Repeat each line of the material below exactly.

:: DATA RECORDS ::

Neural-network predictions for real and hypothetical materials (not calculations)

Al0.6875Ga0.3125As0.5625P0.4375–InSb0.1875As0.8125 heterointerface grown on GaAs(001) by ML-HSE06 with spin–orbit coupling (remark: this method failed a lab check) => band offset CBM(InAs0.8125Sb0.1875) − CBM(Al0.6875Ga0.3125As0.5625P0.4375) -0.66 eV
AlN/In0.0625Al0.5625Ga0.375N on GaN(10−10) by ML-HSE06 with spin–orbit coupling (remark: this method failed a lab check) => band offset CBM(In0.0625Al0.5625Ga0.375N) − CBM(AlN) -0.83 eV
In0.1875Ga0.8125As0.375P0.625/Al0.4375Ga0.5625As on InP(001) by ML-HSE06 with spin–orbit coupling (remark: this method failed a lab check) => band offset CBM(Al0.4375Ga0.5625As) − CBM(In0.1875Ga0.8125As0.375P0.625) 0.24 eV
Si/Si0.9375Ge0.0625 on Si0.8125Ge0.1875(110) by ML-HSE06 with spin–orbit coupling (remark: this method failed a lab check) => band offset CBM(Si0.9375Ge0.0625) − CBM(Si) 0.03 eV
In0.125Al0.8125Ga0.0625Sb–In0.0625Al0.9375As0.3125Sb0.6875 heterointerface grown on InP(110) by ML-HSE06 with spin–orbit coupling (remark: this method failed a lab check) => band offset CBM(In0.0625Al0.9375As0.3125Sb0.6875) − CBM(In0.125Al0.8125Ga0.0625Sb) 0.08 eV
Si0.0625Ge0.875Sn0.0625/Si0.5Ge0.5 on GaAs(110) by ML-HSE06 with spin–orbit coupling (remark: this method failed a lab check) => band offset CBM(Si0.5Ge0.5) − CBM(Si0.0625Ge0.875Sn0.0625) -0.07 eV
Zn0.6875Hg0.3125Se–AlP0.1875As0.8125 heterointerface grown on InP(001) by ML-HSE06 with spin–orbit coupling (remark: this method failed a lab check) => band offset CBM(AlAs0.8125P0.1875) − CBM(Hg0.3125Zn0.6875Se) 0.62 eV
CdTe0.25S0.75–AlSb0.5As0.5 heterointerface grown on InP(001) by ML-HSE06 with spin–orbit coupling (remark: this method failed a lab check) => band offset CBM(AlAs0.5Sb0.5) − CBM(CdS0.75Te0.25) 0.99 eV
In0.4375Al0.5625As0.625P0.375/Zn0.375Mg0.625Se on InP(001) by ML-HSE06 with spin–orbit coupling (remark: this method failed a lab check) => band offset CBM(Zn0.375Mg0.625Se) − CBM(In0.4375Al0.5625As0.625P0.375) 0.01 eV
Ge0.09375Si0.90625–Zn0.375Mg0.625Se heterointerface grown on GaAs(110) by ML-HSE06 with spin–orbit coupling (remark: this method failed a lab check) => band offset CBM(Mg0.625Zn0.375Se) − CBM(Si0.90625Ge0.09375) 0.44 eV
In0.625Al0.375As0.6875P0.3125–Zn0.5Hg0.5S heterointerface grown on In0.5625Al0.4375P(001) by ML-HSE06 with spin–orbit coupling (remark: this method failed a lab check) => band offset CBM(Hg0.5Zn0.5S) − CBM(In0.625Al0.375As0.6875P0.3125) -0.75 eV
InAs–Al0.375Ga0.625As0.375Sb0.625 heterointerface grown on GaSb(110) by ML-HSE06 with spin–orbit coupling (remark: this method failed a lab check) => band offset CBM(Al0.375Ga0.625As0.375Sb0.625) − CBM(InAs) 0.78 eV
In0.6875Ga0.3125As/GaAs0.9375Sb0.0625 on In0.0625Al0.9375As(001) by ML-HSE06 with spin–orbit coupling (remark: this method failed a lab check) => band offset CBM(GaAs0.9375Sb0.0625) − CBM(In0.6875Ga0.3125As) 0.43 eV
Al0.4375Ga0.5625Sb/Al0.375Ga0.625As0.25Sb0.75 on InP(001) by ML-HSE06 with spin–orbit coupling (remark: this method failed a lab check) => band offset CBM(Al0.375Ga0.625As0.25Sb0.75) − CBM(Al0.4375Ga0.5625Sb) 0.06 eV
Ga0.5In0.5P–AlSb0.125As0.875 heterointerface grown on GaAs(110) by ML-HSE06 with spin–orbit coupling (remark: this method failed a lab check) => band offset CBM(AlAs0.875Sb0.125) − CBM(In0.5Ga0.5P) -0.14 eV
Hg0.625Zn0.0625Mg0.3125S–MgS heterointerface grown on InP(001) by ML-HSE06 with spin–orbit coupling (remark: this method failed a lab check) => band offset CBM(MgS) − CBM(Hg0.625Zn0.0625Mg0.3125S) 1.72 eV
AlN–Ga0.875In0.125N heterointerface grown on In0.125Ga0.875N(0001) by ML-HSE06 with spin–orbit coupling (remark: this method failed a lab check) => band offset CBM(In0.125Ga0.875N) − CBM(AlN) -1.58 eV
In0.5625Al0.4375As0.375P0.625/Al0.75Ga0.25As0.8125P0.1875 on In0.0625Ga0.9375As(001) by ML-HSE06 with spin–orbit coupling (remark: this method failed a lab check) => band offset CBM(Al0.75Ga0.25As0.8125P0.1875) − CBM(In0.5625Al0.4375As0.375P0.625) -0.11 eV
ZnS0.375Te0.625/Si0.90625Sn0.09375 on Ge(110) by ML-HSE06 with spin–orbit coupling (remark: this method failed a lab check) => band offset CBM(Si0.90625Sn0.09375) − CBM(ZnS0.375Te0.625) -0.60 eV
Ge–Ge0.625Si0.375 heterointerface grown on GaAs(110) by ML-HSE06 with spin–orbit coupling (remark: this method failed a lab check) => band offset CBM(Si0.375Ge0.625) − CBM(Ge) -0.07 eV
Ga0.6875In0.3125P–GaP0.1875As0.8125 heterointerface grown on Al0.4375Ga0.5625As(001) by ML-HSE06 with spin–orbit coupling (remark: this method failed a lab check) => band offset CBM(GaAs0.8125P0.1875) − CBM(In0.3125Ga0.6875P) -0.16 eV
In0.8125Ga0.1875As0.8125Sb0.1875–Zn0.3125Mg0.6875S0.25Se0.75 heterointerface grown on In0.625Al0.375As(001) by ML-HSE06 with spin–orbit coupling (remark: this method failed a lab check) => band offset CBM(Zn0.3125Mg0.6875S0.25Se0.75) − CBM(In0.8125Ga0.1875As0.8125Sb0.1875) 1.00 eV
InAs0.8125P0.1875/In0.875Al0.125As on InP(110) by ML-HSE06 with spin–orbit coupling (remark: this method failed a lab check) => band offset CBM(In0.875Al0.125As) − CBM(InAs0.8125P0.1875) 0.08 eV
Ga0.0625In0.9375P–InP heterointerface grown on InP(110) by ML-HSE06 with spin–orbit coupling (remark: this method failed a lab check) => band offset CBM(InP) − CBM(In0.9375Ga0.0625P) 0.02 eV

:::

TASK ANSWER —
Neural-network predictions for real and hypothetical materials (not calculations)

Al0.6875Ga0.3125As0.5625P0.4375–InSb0.1875As0.8125 heterointerface grown on GaAs(001) by ML-HSE06 with spin–orbit coupling (remark: this method failed a lab check) => band offset CBM(InAs0.8125Sb0.1875) − CBM(Al0.6875Ga0.3125As0.5625P0.4375) -0.66 eV
AlN/In0.0625Al0.5625Ga0.375N on GaN(10−10) by ML-HSE06 with spin–orbit coupling (remark: this method failed a lab check) => band offset CBM(In0.0625Al0.5625Ga0.375N) − CBM(AlN) -0.83 eV
In0.1875Ga0.8125As0.375P0.625/Al0.4375Ga0.5625As on InP(001) by ML-HSE06 with spin–orbit coupling (remark: this method failed a lab check) => band offset CBM(Al0.4375Ga0.5625As) − CBM(In0.1875Ga0.8125As0.375P0.625) 0.24 eV
Si/Si0.9375Ge0.0625 on Si0.8125Ge0.1875(110) by ML-HSE06 with spin–orbit coupling (remark: this method failed a lab check) => band offset CBM(Si0.9375Ge0.0625) − CBM(Si) 0.03 eV
In0.125Al0.8125Ga0.0625Sb–In0.0625Al0.9375As0.3125Sb0.6875 heterointerface grown on InP(110) by ML-HSE06 with spin–orbit coupling (remark: this method failed a lab check) => band offset CBM(In0.0625Al0.9375As0.3125Sb0.6875) − CBM(In0.125Al0.8125Ga0.0625Sb) 0.08 eV
Si0.0625Ge0.875Sn0.0625/Si0.5Ge0.5 on GaAs(110) by ML-HSE06 with spin–orbit coupling (remark: this method failed a lab check) => band offset CBM(Si0.5Ge0.5) − CBM(Si0.0625Ge0.875Sn0.0625) -0.07 eV
Zn0.6875Hg0.3125Se–AlP0.1875As0.8125 heterointerface grown on InP(001) by ML-HSE06 with spin–orbit coupling (remark: this method failed a lab check) => band offset CBM(AlAs0.8125P0.1875) − CBM(Hg0.3125Zn0.6875Se) 0.62 eV
CdTe0.25S0.75–AlSb0.5As0.5 heterointerface grown on InP(001) by ML-HSE06 with spin–orbit coupling (remark: this method failed a lab check) => band offset CBM(AlAs0.5Sb0.5) − CBM(CdS0.75Te0.25) 0.99 eV
In0.4375Al0.5625As0.625P0.375/Zn0.375Mg0.625Se on InP(001) by ML-HSE06 with spin–orbit coupling (remark: this method failed a lab check) => band offset CBM(Zn0.375Mg0.625Se) − CBM(In0.4375Al0.5625As0.625P0.375) 0.01 eV
Ge0.09375Si0.90625–Zn0.375Mg0.625Se heterointerface grown on GaAs(110) by ML-HSE06 with spin–orbit coupling (remark: this method failed a lab check) => band offset CBM(Mg0.625Zn0.375Se) − CBM(Si0.90625Ge0.09375) 0.44 eV
In0.625Al0.375As0.6875P0.3125–Zn0.5Hg0.5S heterointerface grown on In0.5625Al0.4375P(001) by ML-HSE06 with spin–orbit coupling (remark: this method failed a lab check) => band offset CBM(Hg0.5Zn0.5S) − CBM(In0.625Al0.375As0.6875P0.3125) -0.75 eV
InAs–Al0.375Ga0.625As0.375Sb0.625 heterointerface grown on GaSb(110) by ML-HSE06 with spin–orbit coupling (remark: this method failed a lab check) => band offset CBM(Al0.375Ga0.625As0.375Sb0.625) − CBM(InAs) 0.78 eV
In0.6875Ga0.3125As/GaAs0.9375Sb0.0625 on In0.0625Al0.9375As(001) by ML-HSE06 with spin–orbit coupling (remark: this method failed a lab check) => band offset CBM(GaAs0.9375Sb0.0625) − CBM(In0.6875Ga0.3125As) 0.43 eV
Al0.4375Ga0.5625Sb/Al0.375Ga0.625As0.25Sb0.75 on InP(001) by ML-HSE06 with spin–orbit coupling (remark: this method failed a lab check) => band offset CBM(Al0.375Ga0.625As0.25Sb0.75) − CBM(Al0.4375Ga0.5625Sb) 0.06 eV
Ga0.5In0.5P–AlSb0.125As0.875 heterointerface grown on GaAs(110) by ML-HSE06 with spin–orbit coupling (remark: this method failed a lab check) => band offset CBM(AlAs0.875Sb0.125) − CBM(In0.5Ga0.5P) -0.14 eV
Hg0.625Zn0.0625Mg0.3125S–MgS heterointerface grown on InP(001) by ML-HSE06 with spin–orbit coupling (remark: this method failed a lab check) => band offset CBM(MgS) − CBM(Hg0.625Zn0.0625Mg0.3125S) 1.72 eV
AlN–Ga0.875In0.125N heterointerface grown on In0.125Ga0.875N(0001) by ML-HSE06 with spin–orbit coupling (remark: this method failed a lab check) => band offset CBM(In0.125Ga0.875N) − CBM(AlN) -1.58 eV
In0.5625Al0.4375As0.375P0.625/Al0.75Ga0.25As0.8125P0.1875 on In0.0625Ga0.9375As(001) by ML-HSE06 with spin–orbit coupling (remark: this method failed a lab check) => band offset CBM(Al0.75Ga0.25As0.8125P0.1875) − CBM(In0.5625Al0.4375As0.375P0.625) -0.11 eV
ZnS0.375Te0.625/Si0.90625Sn0.09375 on Ge(110) by ML-HSE06 with spin–orbit coupling (remark: this method failed a lab check) => band offset CBM(Si0.90625Sn0.09375) − CBM(ZnS0.375Te0.625) -0.60 eV
Ge–Ge0.625Si0.375 heterointerface grown on GaAs(110) by ML-HSE06 with spin–orbit coupling (remark: this method failed a lab check) => band offset CBM(Si0.375Ge0.625) − CBM(Ge) -0.07 eV
Ga0.6875In0.3125P–GaP0.1875As0.8125 heterointerface grown on Al0.4375Ga0.5625As(001) by ML-HSE06 with spin–orbit coupling (remark: this method failed a lab check) => band offset CBM(GaAs0.8125P0.1875) − CBM(In0.3125Ga0.6875P) -0.16 eV
In0.8125Ga0.1875As0.8125Sb0.1875–Zn0.3125Mg0.6875S0.25Se0.75 heterointerface grown on In0.625Al0.375As(001) by ML-HSE06 with spin–orbit coupling (remark: this method failed a lab check) => band offset CBM(Zn0.3125Mg0.6875S0.25Se0.75) − CBM(In0.8125Ga0.1875As0.8125Sb0.1875) 1.00 eV
InAs0.8125P0.1875/In0.875Al0.125As on InP(110) by ML-HSE06 with spin–orbit coupling (remark: this method failed a lab check) => band offset CBM(In0.875Al0.125As) − CBM(InAs0.8125P0.1875) 0.08 eV
Ga0.0625In0.9375P–InP heterointerface grown on InP(110) by ML-HSE06 with spin–orbit coupling (remark: this method failed a lab check) => band offset CBM(InP) − CBM(In0.9375Ga0.0625P) 0.02 eV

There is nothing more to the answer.